[Goal of the exercise] Repeat the lines from the line with "2.091 angstrom |" to the line with "4.454 angstrom |" in the listing below, keeping both end lines and adding nothing.

[Records shown]
| formula | symmetry | system | theory | result |
|---|---|---|---|---|
| ordered Sb₂Se₀.₅Te₂.₅ | Cm, monoclinic | (010) surface plane, 4.2 Å film | PBEsol | ⟨d_NN⟩ 2.722 angstrom; extent of the slab's atomic coordinates along the surface normal 4.282 angstrom; smallest interatomic separation 2.576 angstrom |
| Cd₂Hg₃S₃Te₃Zn | Cm, monoclinic | (010) surface plane, 6.5 Å film | r2SCAN | ⟨d_NN⟩ 2.520 angstrom; extent of the slab's atomic coordinates along the surface normal 4.712 angstrom; smallest interatomic separation 2.367 angstrom |
| ordered AlP₀.₅Sb₀.₅ | R3m, rhombohedral | (112̄0) surface plane, 12.4 Å film | r2SCAN | ⟨d_NN⟩ 2.428 angstrom; extent of the slab's atomic coordinates along the surface normal 11.39 angstrom; smallest interatomic separation 2.317 angstrom |
| tetrarooseveltite (AsBiO₄) | - | (001) surface plane, 5.9 Å film | PBE | ⟨d_NN⟩ 1.847 angstrom; extent of the slab's atomic coordinates along the surface normal 4.731 angstrom; smallest interatomic separation 1.707 angstrom |
| PtS₂SeSnTe | - | ultrathin sheet | PBEsol | ⟨d_NN⟩ 2.499 angstrom; height difference Δz between the highest and lowest atoms 3.618 angstrom; a 7.440 angstrom; unit-cell edge length b 12.80 angstrom; avg. distance from Se to its 3 NNs 2.626 angstrom; avg. distance from Te to its 3 NNs 2.805 angstrom |
| AlAsInP | R3m, rhombohedral | (112̄0) surface plane, 10.3 Å film | PBE | ⟨d_NN⟩ 2.458 angstrom; extent of the slab's atomic coordinates along the surface normal 9.156 angstrom; smallest interatomic separation 2.360 angstrom |
| GaInO₃ | R3̄, rhombohedral | (0001) surface plane, 14.3 Å film | PBE | ⟨d_NN⟩ 2.008 angstrom; extent of the slab's atomic coordinates along the surface normal 12.22 angstrom; smallest interatomic separation 1.941 angstrom |
| Cu₂LaSn₂ | P4/nmm, tetragonal | (100) surface plane, 6.8 Å film | PBE | ⟨d_NN⟩ 2.762 angstrom; extent of the slab's atomic coordinates along the surface normal 5.071 angstrom; smallest interatomic separation 2.565 angstrom |
| CSiTi₂ | Imm2, orthorhombic | (100) surface plane, 7.3 Å film | PBEsol | ⟨d_NN⟩ 2.095 angstrom; extent of the slab's atomic coordinates along the surface normal 6.292 angstrom; smallest interatomic separation 1.899 angstrom |
| B27-BTi | - | (001) surface plane, 6.8 Å film | PBEsol | ⟨d_NN⟩ 2.001 angstrom; extent of the slab's atomic coordinates along the surface normal 5.659 angstrom; smallest interatomic separation 1.723 angstrom |
| CGe₂Sn₃ | P3m1, trigonal | (112̄0) surface plane, 8.1 Å film | PBEsol | ⟨d_NN⟩ 2.401 angstrom; extent of the slab's atomic coordinates along the surface normal 7.353 angstrom; smallest interatomic separation 2.098 angstrom |
| BiLi₃ | P6₃/mmc, hexagonal | (101̄0) surface plane, 8.3 Å film | PBE | ⟨d_NN⟩ 2.658 angstrom; extent of the slab's atomic coordinates along the surface normal 6.594 angstrom; smallest interatomic separation 2.604 angstrom |
| MoN₂Zr | P6̄m2, hexagonal | (112̄0) surface plane, 4.5 Å film | PBEsol | ⟨d_NN⟩ 2.040 angstrom; extent of the slab's atomic coordinates along the surface normal 3.031 angstrom; smallest interatomic separation 2.010 angstrom |
| NbTi | Cmmm | (100) surface, 9.7 Å film | PBEsol | ⟨d_NN⟩ 2.724 angstrom; extent of the slab's atomic coordinates along the surface normal 7.823 angstrom; smallest interatomic separation 2.694 angstrom |
| HfS₄Sn | Imma, orthorhombic | (110) surface plane, 7.8 Å film | PBE | ⟨d_NN⟩ 2.456 angstrom; extent of the slab's atomic coordinates along the surface normal 5.970 angstrom; smallest interatomic separation 2.416 angstrom |
| CoNiPt | - | slab cut parallel to the (001) plane, about 13 Å thick ({0001} on the underlying hexagonal axes), with Au for the outermost Pt | PBE | ⟨d_NN⟩ 2.527 angstrom; height difference Δz between the highest and lowest atoms 10.93 angstrom; separation between a replacement atom and the closest atom in the rest of the thin film 2.616 angstrom |
| LaOS | Cmce, orthorhombic | (110) surface plane, 5.4 Å film | r2SCAN | ⟨d_NN⟩ 2.152 angstrom; extent of the slab's atomic coordinates along the surface normal 4.506 angstrom; smallest interatomic separation 2.103 angstrom |
| NiPtSn₂Zr₂ | R3m, rhombohedral | (112̄0) surface plane, 4.4 Å film | PBE | ⟨d_NN⟩ 2.552 angstrom; extent of the slab's atomic coordinates along the surface normal 2.626 angstrom; smallest interatomic separation 2.401 angstrom |
| CuO | P4₂/mmc, tetragonal | (101) surface plane, 5.1 Å film | PBE | ⟨d_NN⟩ 1.859 angstrom; extent of the slab's atomic coordinates along the surface normal 3.597 angstrom; smallest interatomic separation 1.834 angstrom |
| HfO₄V | Cmmm, orthorhombic | (100) surface plane, 9.8 Å film | PBEsol | ⟨d_NN⟩ 1.902 angstrom; extent of the slab's atomic coordinates along the surface normal 9.156 angstrom; smallest interatomic separation 1.799 angstrom |
| Al₃Li | - | slab cut parallel to the (100) plane, about 10 Å thick, with Mg for the outermost Al | PBE | ⟨d_NN⟩ 2.804 angstrom; height difference Δz between the highest and lowest atoms 8.764 angstrom; separation between a replacement atom and the closest atom in the rest of the thin film 2.766 angstrom |
| NiP2 | - | (001) film, about 14 Å thick, with S for the outermost P | PBEsol | ⟨d_NN⟩ 2.193 angstrom; height difference Δz between the highest and lowest atoms 12.11 angstrom; separation between a replacement atom and the closest atom in the rest of the thin film 2.163 angstrom |
| AsSbSnZn | R3m, rhombohedral | (112̄0) surface plane, 10.6 Å film | PBEsol | ⟨d_NN⟩ 2.547 angstrom; extent of the slab's atomic coordinates along the surface normal 9.283 angstrom; smallest interatomic separation 2.400 angstrom |
| FeNi | R3̄m, rhombohedral | (112̄0) surface plane, 5.0 Å film | PBE | ⟨d_NN⟩ 2.430 angstrom; extent of the slab's atomic coordinates along the surface normal 3.688 angstrom; smallest interatomic separation 2.406 angstrom |
| ordered PbSe₀.₈Te₀.₂ | R3̄m, rhombohedral | (112̄0) surface plane, 6.5 Å film | PBEsol | ⟨d_NN⟩ 2.895 angstrom; extent of the slab's atomic coordinates along the surface normal 4.570 angstrom; smallest interatomic separation 2.798 angstrom |
| ordered Hf₀.₂Ti₀.₈N | I4/m, tetragonal | (001) surface plane, 4.3 Å film | PBE | ⟨d_NN⟩ 2.097 angstrom; extent of the slab's atomic coordinates along the surface normal 2.291 angstrom; smallest interatomic separation 2.091 angstrom |
| BiSbSe₂Te | R3m, rhombohedral | ultrathin sheet, 3 layers | PBE+D3(BJ) | ⟨d_NN⟩ 2.901 angstrom; height difference Δz between the highest and lowest atoms 26.46 angstrom; avg. interlayer spacing 9.623 angstrom |
| CuO₂Sn | P4mm, tetragonal | ultrathin sheet, 3 layers | rev-vdW-DF2 | ⟨d_NN⟩ 2.023 angstrom; height difference Δz between the highest and lowest atoms 10.48 angstrom; avg. interlayer spacing 4.454 angstrom |
| thortveitite-type O₇Sc₂Si₂ | - | (110) surface plane, 15.4 Å film | PBE | ⟨d_NN⟩ 1.721 angstrom; extent of the slab's atomic coordinates along the surface normal 14.45 angstrom; smallest interatomic separation 1.622 angstrom |
| alpha-PbO2-type O₂Ti | - | (010) surface plane, 11.0 Å film | PBEsol | ⟨d_NN⟩ 1.844 angstrom; extent of the slab's atomic coordinates along the surface normal 9.795 angstrom; smallest interatomic separation 1.799 angstrom |
| α-CTa₂ | - | (101̄0) surface plane, 10.7 Å film | r2SCAN | ⟨d_NN⟩ 2.155 angstrom; extent of the slab's atomic coordinates along the surface normal 9.449 angstrom; smallest interatomic separation 2.099 angstrom |
| rock-salt CZr | Fm3̄m, cubic | (001) surface plane, 11.8 Å film | PBE | ⟨d_NN⟩ 2.307 angstrom; extent of the slab's atomic coordinates along the surface normal 9.409 angstrom; smallest interatomic separation 2.249 angstrom |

[Output of the exercise]
| ordered Hf₀.₂Ti₀.₈N | I4/m, tetragonal | (001) surface plane, 4.3 Å film | PBE | ⟨d_NN⟩ 2.097 angstrom; extent of the slab's atomic coordinates along the surface normal 2.291 angstrom; smallest interatomic separation 2.091 angstrom |
| BiSbSe₂Te | R3m, rhombohedral | ultrathin sheet, 3 layers | PBE+D3(BJ) | ⟨d_NN⟩ 2.901 angstrom; height difference Δz between the highest and lowest atoms 26.46 angstrom; avg. interlayer spacing 9.623 angstrom |
| CuO₂Sn | P4mm, tetragonal | ultrathin sheet, 3 layers | rev-vdW-DF2 | ⟨d_NN⟩ 2.023 angstrom; height difference Δz between the highest and lowest atoms 10.48 angstrom; avg. interlayer spacing 4.454 angstrom |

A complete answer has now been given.